WHAT IS NEEDED = Would you print the whole listing again, exactly?

RECORDS FOR THE TASK =
formula  functional  remark  predicted optical band gap (Tauc) [eV]
amorphous Al2O3–TeO2–GeO2 (65.3 mol% Al2O3, 19.8 mol% TeO2, 14.9 mol% GeO2)  ML-r2SCAN with HSE06's shift  a learned potential made the glass; this method failed a lab check  4.59
amorphous Te60Si30In10  ML-r2SCAN with HSE06's shift  a learned potential made the glass; this method failed a lab check  1.16
amorphous SiO2–Ta2O5–SnO2 (61.7 mol% SiO2, 14.3 mol% Ta2O5, 24 mol% SnO2)  ML-r2SCAN with HSE06's shift  a learned potential made the glass; this method failed a lab check  4.81
amorphous Sb25Se50Ba25  ML-r2SCAN with HSE06's shift  a learned potential made the glass; this method failed a lab check  1.78
amorphous Ge36As23Se41 (at.%)  ML-r2SCAN with HSE06's shift  a learned potential made the glass; this method failed a lab check  0.96
amorphous HfO2–SiO2–Al2O3 (43.5 mol% HfO2, 38.8 mol% SiO2, 17.6 mol% Al2O3)  ML-r2SCAN with HSE06's shift  a learned potential made the glass; this method failed a lab check  5.96
amorphous La0.56Hf0.44O0.84N0.59  ML-r2SCAN with HSE06's shift  a learned potential made the glass; this method failed a lab check  3.19
amorphous Pb33Sb26Se21Al20 oxide  ML-r2SCAN with HSE06's shift  a learned potential made the glass; this method failed a lab check  3.83
amorphous ZrO2–Y2O3–P2O5 (89.5 mol% ZrO2, 5.5 mol% Y2O3, 5 mol% P2O5)  ML-r2SCAN with HSE06's shift  a learned potential made the glass; this method failed a lab check  5.16
amorphous Ga4Te64S32 (at.%)  ML-r2SCAN with HSE06's shift  a learned potential made the glass; this method failed a lab check  0.58
amorphous Si0.61Hf0.25Y0.14O1.33N0.4  ML-r2SCAN with HSE06's shift  a learned potential made the glass; this method failed a lab check  4.70
amorphous Sn16Ge20Se64 (at.%)  ML-r2SCAN with HSE06's shift  a learned potential made the glass; this method failed a lab check  1.25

TASK OUTPUT =
formula  functional  remark  predicted optical band gap (Tauc) [eV]
amorphous Al2O3–TeO2–GeO2 (65.3 mol% Al2O3, 19.8 mol% TeO2, 14.9 mol% GeO2)  ML-r2SCAN with HSE06's shift  a learned potential made the glass; this method failed a lab check  4.59
amorphous Te60Si30In10  ML-r2SCAN with HSE06's shift  a learned potential made the glass; this method failed a lab check  1.16
amorphous SiO2–Ta2O5–SnO2 (61.7 mol% SiO2, 14.3 mol% Ta2O5, 24 mol% SnO2)  ML-r2SCAN with HSE06's shift  a learned potential made the glass; this method failed a lab check  4.81
amorphous Sb25Se50Ba25  ML-r2SCAN with HSE06's shift  a learned potential made the glass; this method failed a lab check  1.78
amorphous Ge36As23Se41 (at.%)  ML-r2SCAN with HSE06's shift  a learned potential made the glass; this method failed a lab check  0.96
amorphous HfO2–SiO2–Al2O3 (43.5 mol% HfO2, 38.8 mol% SiO2, 17.6 mol% Al2O3)  ML-r2SCAN with HSE06's shift  a learned potential made the glass; this method failed a lab check  5.96
amorphous La0.56Hf0.44O0.84N0.59  ML-r2SCAN with HSE06's shift  a learned potential made the glass; this method failed a lab check  3.19
amorphous Pb33Sb26Se21Al20 oxide  ML-r2SCAN with HSE06's shift  a learned potential made the glass; this method failed a lab check  3.83
amorphous ZrO2–Y2O3–P2O5 (89.5 mol% ZrO2, 5.5 mol% Y2O3, 5 mol% P2O5)  ML-r2SCAN with HSE06's shift  a learned potential made the glass; this method failed a lab check  5.16
amorphous Ga4Te64S32 (at.%)  ML-r2SCAN with HSE06's shift  a learned potential made the glass; this method failed a lab check  0.58
amorphous Si0.61Hf0.25Y0.14O1.33N0.4  ML-r2SCAN with HSE06's shift  a learned potential made the glass; this method failed a lab check  4.70
amorphous Sn16Ge20Se64 (at.%)  ML-r2SCAN with HSE06's shift  a learned potential made the glass; this method failed a lab check  1.25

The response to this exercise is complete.